## What this task involves:
Return exactly the span of lines in the following data that opens with the line containing "Si 3.583 9.302 3.887" and closes with the line containing "C 4.022 11.022 8.293". Include nothing else.

*** Excerpted records ***

H 6.236 4.493 25.662
H -0.665 8.846 25.688
H 4.47 10.449 25.792

A periodic cell (C91H8O62Si120, charge +2), relaxed in r2SCAN:
281
Lattice="11.0972 0 0 -0.4268 11.089 0 -0.8096 0.6209 25.9901" pbc="T T T"
C 4.048 4.62 0.525
C 3.171 7.635 0.635
C 10.813 0.108 0.733
C 7.928 1.048 0.714
C 4.861 1.639 0.687
C 0.968 5.303 0.737
C 6.137 6.86 0.711
C 8.219 9.046 0.659
C 1.849 2.387 0.786
C 9.991 3.056 0.764
C 7.008 3.889 0.772
C 9.168 6.063 0.797
C 0.152 8.282 0.791
C 2.28 10.542 0.769
C 5.282 9.825 0.875
Si 2.741 5.842 1.194
Si 6.565 2.177 1.343
Si 3.577 2.904 1.293
Si 5.724 5.122 1.321
Si 7.842 7.326 1.342
Si 7.021 10.336 1.316
Si 1.411 0.665 1.391
Si 0.576 3.584 1.4
Si 8.715 4.317 1.387
Si -0.247 6.579 1.44
Si 4.874 8.08 1.385
Si 1.856 8.806 1.36
Si 9.945 9.499 1.359
Si 3.992 11.046 1.411
Si 9.6 1.372 1.484
C 2.738 5.845 3.132
C 6.57 2.147 3.227
C 3.592 2.901 3.191
C 5.711 5.109 3.205
C 7.86 7.321 3.222
C 4.861 8.065 3.242
C 1.884 8.799 3.233
C 9.974 9.52 3.241
C 7.019 10.315 3.211
C 1.441 0.664 3.26
C 9.58 1.389 3.317
C 0.593 3.613 3.268
C 8.716 4.355 3.256
C -0.241 6.57 3.287
C 4.003 11.035 3.266
Si 2.314 4.129 3.842
Si 4.433 6.334 3.847
Si 6.15 0.431 3.877
Si 3.154 1.179 3.88
Si 0.184 1.897 3.926
Si 8.277 2.632 3.89
Si 5.291 3.384 3.858
Si 10.421 4.845 3.901
Si 7.424 5.594 3.859
Si 1.476 7.068 3.862
Si 9.564 7.804 3.889
Si 6.581 8.569 3.853
Si 3.583 9.302 3.887
Si 0.592 10.022 3.883
Si 8.713 10.754 3.907
C 5.298 3.378 5.749
C 2.324 4.127 5.742
C 7.428 5.596 5.745
C 4.439 6.34 5.739
C 6.577 8.564 5.742
C 6.152 0.416 5.76
C 3.163 1.172 5.77
C 0.183 1.897 5.795
C 8.28 2.63 5.768
C 10.425 4.85 5.773
C 1.478 7.072 5.751
C 9.57 7.808 5.768
C 3.59 9.301 5.769
C 0.604 10.027 5.773
C 8.712 10.756 5.78
Si 1.461 0.668 6.413
Si 9.563 1.396 6.394
Si 6.571 2.137 6.387
Si 3.596 2.893 6.398
Si 0.622 3.629 6.391
Si 8.712 4.36 6.379
Si 5.717 5.109 6.371
Si 2.747 5.844 6.395
Si -0.233 6.578 6.379
Si 7.852 7.326 6.371
Si 4.871 8.065 6.383
Si 1.89 8.797 6.4
Si 9.995 9.531 6.406
Si 7.002 10.278 6.403
Si 4.019 11.026 6.402
C 7.853 7.332 8.242
C 1.466 0.671 8.298
C 9.565 1.393 8.263
C 6.57 2.128 8.265
C 3.602 2.887 8.292
C 0.632 3.63 8.265
C 8.719 4.358 8.253
C 5.716 5.111 8.25
C 2.748 5.843 8.287
C -0.224 6.583 8.252
C 4.876 8.065 8.273
C 1.894 8.799 8.286
C 10 9.536 8.287
C 7.003 10.28 8.29
C 4.022 11.022 8.293
Si 6.983 3.858 8.846
Si 9.152 6.114 8.834
Si 7.863 0.918 8.921
Si 4.872 1.654 8.946
Si 1.898 2.403 8.933
Si 10.028 3.108 8.859
Si 4.023 4.61 8.927
Si 1.042 5.349 8.919
Si 6.156 6.83 8.895
Si 3.177 7.567 8.924
Si 0.186 8.302 8.91
Si 8.286 9.046 8.909
Si 5.298 9.786 8.929
Si 2.32 10.525 8.925
Si -0.676 11.267 8.917
C 10.044 3.096 10.719
C 6.979 3.848 10.697
C 9.156 6.12 10.682
C 7.869 0.922 10.83
C 1.9 2.412 10.84
C 4.031 4.61 10.835
C 1.046 5.347 10.828
C 6.162 6.827 10.789
C 3.186 7.569 10.828
C 0.185 8.298 10.8
C 8.288 9.045 10.803
C 5.302 9.787 10.833
C 2.319 10.528 10.814
C -0.676 11.275 10.809
C 4.874 1.653 10.873
Si 8.726 4.356 11.111
Si 1.464 0.679 11.421
Si 5.766 5.091 11.397
Si -0.264 6.563 11.406
Si 7.876 7.299 11.395
Si 1.889 8.801 11.425
Si 10.004 9.544 11.405
Si 7.015 10.279 11.445
Si 9.577 1.426 11.456
Si 6.6 2.163 11.456
Si 3.595 2.9 11.508
Si 0.597 3.627 11.463
Si 2.759 5.846 11.465
Si 4.899 8.058 11.46
Si 4.015 11.004 11.484
C 8.736 4.341 12.836
C 1.468 0.684 13.283
C 5.814 5.075 13.281
C -0.288 6.537 13.31
C 7.898 7.27 13.295
C 1.877 8.8 13.303
C 10.008 9.558 13.279
C 7.02 10.277 13.339
C 9.572 1.453 13.431
C 6.618 2.173 13.395
C 0.564 3.636 13.419
C 2.784 5.861 13.38
C 4.923 8.051 13.395
C 4.018 10.989 13.417
C 3.583 2.916 13.479
Si 7.634 5.439 13.808
Si 8.354 2.88 13.888
Si 10.193 4.798 13.862
Si 4.561 6.299 13.928
Si 1.417 7.076 13.906
Si 9.593 7.813 13.859
Si 0.61 10.046 13.886
Si 8.727 10.78 13.943
Si 6.174 0.424 13.961
Si 3.153 1.149 13.987
Si 0.203 1.89 13.988
Si 5.349 3.408 13.971
Si 2.253 4.19 14.046
Si 6.659 8.522 13.963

***

## Solution:
Si 3.583 9.302 3.887
Si 0.592 10.022 3.883
Si 8.713 10.754 3.907
C 5.298 3.378 5.749
C 2.324 4.127 5.742
C 7.428 5.596 5.745
C 4.439 6.34 5.739
C 6.577 8.564 5.742
C 6.152 0.416 5.76
C 3.163 1.172 5.77
C 0.183 1.897 5.795
C 8.28 2.63 5.768
C 10.425 4.85 5.773
C 1.478 7.072 5.751
C 9.57 7.808 5.768
C 3.59 9.301 5.769
C 0.604 10.027 5.773
C 8.712 10.756 5.78
Si 1.461 0.668 6.413
Si 9.563 1.396 6.394
Si 6.571 2.137 6.387
Si 3.596 2.893 6.398
Si 0.622 3.629 6.391
Si 8.712 4.36 6.379
Si 5.717 5.109 6.371
Si 2.747 5.844 6.395
Si -0.233 6.578 6.379
Si 7.852 7.326 6.371
Si 4.871 8.065 6.383
Si 1.89 8.797 6.4
Si 9.995 9.531 6.406
Si 7.002 10.278 6.403
Si 4.019 11.026 6.402
C 7.853 7.332 8.242
C 1.466 0.671 8.298
C 9.565 1.393 8.263
C 6.57 2.128 8.265
C 3.602 2.887 8.292
C 0.632 3.63 8.265
C 8.719 4.358 8.253
C 5.716 5.111 8.25
C 2.748 5.843 8.287
C -0.224 6.583 8.252
C 4.876 8.065 8.273
C 1.894 8.799 8.286
C 10 9.536 8.287
C 7.003 10.28 8.29
C 4.022 11.022 8.293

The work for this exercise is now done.